§ Exercise
Your response should consist of the records below, repeated exactly.

*** Opening of Records for this exercise ***

Computed values

## amorphous Si3N4 with areal densities of 4.3 × 10¹⁴ NH2/cm² and 4.3 × 10¹⁴ NH/cm², C atom (in C6H10; bonded to 2 C, and to N of the surface) of reacted 3-hexyne (inserted into a surface Si-N bond), coverage = 0.86/nm2
HSE06 ΔSCF on r²SCAN+rVV10 geometries results
remark: not checked against measurements; one small patch, and a learned potential made the glass; the surface is metastable, as it has a lower form; other products may be lower
core-level C 1s binding-energy shift (relative to C bonded to 2 C in gaseous hexyne): -0.58 eV

## SiO2 (amorphous, 4.1 surface F per nm²), C atom (in C4H8O; bonded to H, O and C, and to O of the surface) of reacted butanal (inserted into a surface Si-O bond), coverage = 0.69/nm2
r²SCAN ΔSCF on r²SCAN+rVV10 geometries results
remark: not checked against measurements; one small patch, and a learned potential made the glass; the surface is metastable, as it has a lower form; other products may be lower
core-level C 1s binding-energy shift (relative to C bonded to H, O and C in gaseous butanal): 0.56 eV
initial-state part of the C 1s shift (relative to C bonded to H, O and C in gaseous butanal): 1.84 eV
final-state (screening) part of the C 1s shift (relative to C bonded to H, O and C in gaseous butanal): -1.28 eV

## surface-hydroxylated m-HfO2(-111) (2.3 OH_t and 2.3 OH_br per nm²), C atom (bonded to H, O and C, and to O of the surface) of intact adsorbed butanal, coverage = 0.76/nm2
r²SCAN ΔSCF on r²SCAN+rVV10 geometries results
remark: not checked against measurements; a bond of the surface opens
core-level C 1s binding-energy shift (relative to C bonded to H, O and C in gaseous butanal): -1.40 eV
initial-state part of the C 1s shift (relative to C bonded to H, O and C in gaseous butanal): 0.50 eV
final-state (screening) part of the C 1s shift (relative to C bonded to H, O and C in gaseous butanal): -1.90 eV

## SiO2 on 4H-SiC(0001) and (000-1) (model 2), C atom (bonded to 3 Si at 1.79 to 1.80 Å; 0.0 Å from the defect's centre; 0.8 Å into the 4H-SiC from the interface at the C face (000-1) of 4H-SiC) at a C dangling bond (backed by three Si) (charge -1; 0.8 Å into the 4H-SiC from the interface at the C face (000-1) of 4H-SiC) in a stack
r²SCAN ΔSCF on HSE06 geometries results
remark: atoms' shifts narrowly missed their lab check; one small model of the interface
C 1s XPS peak shift toward higher binding energy relative to the mean line inside defect-free 4H-SiC: -1.95 eV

*** Close of Records for this exercise ***

§ Solution for this problem
Computed values

## amorphous Si3N4 with areal densities of 4.3 × 10¹⁴ NH2/cm² and 4.3 × 10¹⁴ NH/cm², C atom (in C6H10; bonded to 2 C, and to N of the surface) of reacted 3-hexyne (inserted into a surface Si-N bond), coverage = 0.86/nm2
HSE06 ΔSCF on r²SCAN+rVV10 geometries results
remark: not checked against measurements; one small patch, and a learned potential made the glass; the surface is metastable, as it has a lower form; other products may be lower
core-level C 1s binding-energy shift (relative to C bonded to 2 C in gaseous hexyne): -0.58 eV

## SiO2 (amorphous, 4.1 surface F per nm²), C atom (in C4H8O; bonded to H, O and C, and to O of the surface) of reacted butanal (inserted into a surface Si-O bond), coverage = 0.69/nm2
r²SCAN ΔSCF on r²SCAN+rVV10 geometries results
remark: not checked against measurements; one small patch, and a learned potential made the glass; the surface is metastable, as it has a lower form; other products may be lower
core-level C 1s binding-energy shift (relative to C bonded to H, O and C in gaseous butanal): 0.56 eV
initial-state part of the C 1s shift (relative to C bonded to H, O and C in gaseous butanal): 1.84 eV
final-state (screening) part of the C 1s shift (relative to C bonded to H, O and C in gaseous butanal): -1.28 eV

## surface-hydroxylated m-HfO2(-111) (2.3 OH_t and 2.3 OH_br per nm²), C atom (bonded to H, O and C, and to O of the surface) of intact adsorbed butanal, coverage = 0.76/nm2
r²SCAN ΔSCF on r²SCAN+rVV10 geometries results
remark: not checked against measurements; a bond of the surface opens
core-level C 1s binding-energy shift (relative to C bonded to H, O and C in gaseous butanal): -1.40 eV
initial-state part of the C 1s shift (relative to C bonded to H, O and C in gaseous butanal): 0.50 eV
final-state (screening) part of the C 1s shift (relative to C bonded to H, O and C in gaseous butanal): -1.90 eV

## SiO2 on 4H-SiC(0001) and (000-1) (model 2), C atom (bonded to 3 Si at 1.79 to 1.80 Å; 0.0 Å from the defect's centre; 0.8 Å into the 4H-SiC from the interface at the C face (000-1) of 4H-SiC) at a C dangling bond (backed by three Si) (charge -1; 0.8 Å into the 4H-SiC from the interface at the C face (000-1) of 4H-SiC) in a stack
r²SCAN ΔSCF on HSE06 geometries results
remark: atoms' shifts narrowly missed their lab check; one small model of the interface
C 1s XPS peak shift toward higher binding energy relative to the mean line inside defect-free 4H-SiC: -1.95 eV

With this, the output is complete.